[DESCRIPTION OF THE TASK]: Keep to one stretch of the data below, the lines from the one with "B 7.856 0.893 -8.216" up to and including the one with "Ta 0 4.405 -4.932", and return that stretch exactly.

Saved entries:
Relaxed point defects in Ta5B6 (Cmmm)

Each is one defect in a periodic cell, named by the atoms that it adds and removes. Nearby atoms may have rearranged, and its site needn't be the most stable one. Unless it was free, the lattice is the bulk crystal's, which may come from another functional.

Sn in place of one Ta atom (B54SnTa44), relaxed in r2SCAN:
99
Lattice="9.4261 0 0 0 0 -9.8632 -4.7131 11.3283 0" pbc="T T T"
Ta 3.142 -0.001 -9.861
Ta 6.284 -0.001 -9.861
Ta 4.713 2.59 -9.858
B 1.573 0.882 -8.219
B 4.713 0.896 -8.219
B 7.853 0.882 -8.219
B 0 1.732 -8.219
B 3.139 1.864 -8.219
B 6.287 1.864 -8.219
Sn 0 4.324 -8.219
Ta 3.12 4.408 -8.219
Ta 6.306 4.408 -8.219
Ta -1.561 6.915 -8.219
Ta 1.561 6.915 -8.219
Ta 4.713 6.919 -8.219
B -1.567 9.454 -8.219
B 1.567 9.454 -8.219
B 4.713 9.452 -8.219
B -3.138 10.419 -8.219
B 0 10.427 -8.219
B 3.138 10.419 -8.219
Ta 3.142 -0.001 -6.578
Ta 6.284 -0.001 -6.578
Ta 1.57 2.576 -6.567
Ta 4.713 2.59 -6.581
Ta 7.857 2.576 -6.567
B 4.713 5.138 -6.575
B 3.147 6.195 -6.569
B 6.279 6.195 -6.569
Ta -3.139 8.732 -6.575
Ta 0 8.742 -6.567
Ta 3.139 8.732 -6.575
Ta 4.713 11.311 -6.575
B -1.6 5.178 -6.519
B 1.6 5.178 -6.519
B 0 6.24 -6.536
B 1.57 0.895 -4.933
B 4.713 0.903 -4.933
B 7.856 0.895 -4.933
B 0 1.867 -4.92
B 3.139 1.875 -4.94
B 6.287 1.875 -4.94
Ta 0 4.404 -4.901
Ta 3.146 4.404 -4.928
Ta 6.28 4.404 -4.928
Ta -1.575 6.938 -4.921
Ta 1.575 6.938 -4.921
Ta 4.713 6.928 -4.926
B -1.572 9.466 -4.931
B 1.572 9.466 -4.931
B 4.713 9.453 -4.935
B -3.141 10.432 -4.93
B 0 10.439 -4.934
B 3.141 10.432 -4.93
Ta 3.143 0.008 -3.288
Ta 6.283 0.008 -3.288
Ta 1.575 2.587 -3.288
Ta 4.713 2.593 -3.288
Ta 7.851 2.587 -3.288
B -1.577 5.141 -3.288
B 1.577 5.141 -3.288
B 4.713 5.139 -3.288
B 0 6.205 -3.288
B 3.148 6.188 -3.288
B 6.278 6.188 -3.288
Ta -3.143 8.74 -3.288
Ta 3.143 8.74 -3.288
Ta 0 8.75 -3.288
Ta 4.713 11.321 -3.288
B 0 1.867 -1.655
Ta 0 4.404 -1.674
Ta -1.575 6.938 -1.655
Ta 1.575 6.938 -1.655
B 1.57 0.895 -1.643
B 4.713 0.903 -1.642
B 7.856 0.895 -1.643
B 3.139 1.875 -1.635
B 6.287 1.875 -1.635
Ta 3.146 4.404 -1.648
Ta 6.28 4.404 -1.648
Ta 4.713 6.928 -1.649
B -1.572 9.466 -1.644
B 1.572 9.466 -1.644
B 4.713 9.453 -1.641
B -3.141 10.432 -1.646
B 0 10.439 -1.641
B 3.141 10.432 -1.646
B -1.6 5.178 -0.057
B 1.6 5.178 -0.057
Ta 1.57 2.576 -0.009
Ta 7.857 2.576 -0.009
B 4.713 5.138 0
B 0 6.24 -0.04
B 3.147 6.195 -0.006
B 6.279 6.195 -0.006
Ta -3.139 8.732 0
Ta 0 8.742 -0.009
Ta 3.139 8.732 0
Ta 4.713 11.311 -0.001

Sn in place of one B atom (B53SnTa45), relaxed in r2SCAN:
99
Lattice="9.4261 0 0 0 0 -9.8632 -4.7131 11.3283 0" pbc="T T T"
B 1.57 0.893 -8.216
B 4.713 0.904 -8.214
B 7.856 0.893 -8.216
B 0 1.854 -8.22
B 3.141 1.869 -8.216
B 6.285 1.869 -8.216
Ta 3.161 4.386 -8.191
Ta 6.265 4.386 -8.191
Ta 4.713 6.922 -8.209
B -1.582 9.479 -8.207
B 1.582 9.479 -8.207
B 4.713 9.467 -8.221
B -3.145 10.439 -8.218
B 3.145 10.439 -8.218
B 0 10.46 -8.196
Ta 0 4.328 -8.124
Ta -1.678 6.98 -8.062
Ta 1.678 6.98 -8.062
Ta 0 0.007 -6.575
Ta 3.14 0.005 -6.569
Ta 6.286 0.005 -6.569
Ta 1.575 2.579 -6.566
Ta 4.713 2.577 -6.568
Ta 7.852 2.579 -6.566
B -1.584 5.131 -6.555
B 1.584 5.131 -6.555
B 4.713 5.14 -6.553
B 0 6.192 -6.554
Ta -3.155 8.756 -6.562
Ta 0 8.756 -6.563
Ta 3.155 8.756 -6.562
B 3.175 6.166 -6.537
B 6.251 6.166 -6.537
B 1.571 0.894 -4.932
B 4.713 0.892 -4.932
B 7.855 0.894 -4.932
B 0 1.861 -4.932
B 3.144 1.863 -4.932
B 6.282 1.863 -4.932
Ta 0 4.405 -4.932
Ta 3.147 4.384 -4.932
Ta 6.279 4.384 -4.932
Ta -1.578 6.927 -4.932
Ta 1.578 6.927 -4.932
Ta 4.713 6.938 -4.932
B -1.575 9.477 -4.932
B 1.575 9.477 -4.932
B 4.713 9.478 -4.932
B -3.143 10.447 -4.932
B 0 10.443 -4.932
B 3.143 10.447 -4.932
Ta 0 0.007 -3.289
Ta 3.14 0.005 -3.294
Ta 6.286 0.005 -3.294
Ta 1.575 2.579 -3.297
Ta 4.713 2.577 -3.295
Ta 7.852 2.579 -3.297
B -1.584 5.131 -3.309
B 1.584 5.131 -3.309
B 4.713 5.14 -3.311
B 0 6.192 -3.309
B 3.175 6.166 -3.326
B 6.251 6.166 -3.326
Ta -3.155 8.756 -3.301
Ta 0 8.756 -3.3
Ta 3.155 8.756 -3.301
Ta -1.678 6.98 -1.801
Ta 1.678 6.98 -1.801
Ta 0 4.328 -1.739
Ta 3.161 4.386 -1.672
Ta 6.265 4.386 -1.672
Ta 4.713 6.922 -1.654
B -1.582 9.479 -1.656
B 1.582 9.479 -1.656
B 0 10.46 -1.668
B 1.57 0.893 -1.647
B 4.713 0.904 -1.649
B 7.856 0.893 -1.647
B 0 1.854 -1.644
B 3.141 1.869 -1.647
B 6.285 1.869 -1.647
B 4.713 9.467 -1.642
B -3.145 10.439 -1.645
B 3.145 10.439 -1.645
Ta 3.134 0.016 0
Ta 6.292 0.016 0
Ta 1.573 2.57 0
Ta 4.713 2.587 0
Ta 7.853 2.57 0
B -1.738 4.959 0
B 1.738 4.959 0
B 4.713 5.14 0
B 3.156 6.17 0
B 6.27 6.17 0
Sn 0 6.3 0
Ta -3.141 8.74 0
Ta 3.141 8.74 0
Ta 0 8.891 0
Ta 4.713 11.323 0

[SOLUTION TO THIS EXERCISE]:
B 7.856 0.893 -8.216
B 0 1.854 -8.22
B 3.141 1.869 -8.216
B 6.285 1.869 -8.216
Ta 3.161 4.386 -8.191
Ta 6.265 4.386 -8.191
Ta 4.713 6.922 -8.209
B -1.582 9.479 -8.207
B 1.582 9.479 -8.207
B 4.713 9.467 -8.221
B -3.145 10.439 -8.218
B 3.145 10.439 -8.218
B 0 10.46 -8.196
Ta 0 4.328 -8.124
Ta -1.678 6.98 -8.062
Ta 1.678 6.98 -8.062
Ta 0 0.007 -6.575
Ta 3.14 0.005 -6.569
Ta 6.286 0.005 -6.569
Ta 1.575 2.579 -6.566
Ta 4.713 2.577 -6.568
Ta 7.852 2.579 -6.566
B -1.584 5.131 -6.555
B 1.584 5.131 -6.555
B 4.713 5.14 -6.553
B 0 6.192 -6.554
Ta -3.155 8.756 -6.562
Ta 0 8.756 -6.563
Ta 3.155 8.756 -6.562
B 3.175 6.166 -6.537
B 6.251 6.166 -6.537
B 1.571 0.894 -4.932
B 4.713 0.892 -4.932
B 7.855 0.894 -4.932
B 0 1.861 -4.932
B 3.144 1.863 -4.932
B 6.282 1.863 -4.932
Ta 0 4.405 -4.932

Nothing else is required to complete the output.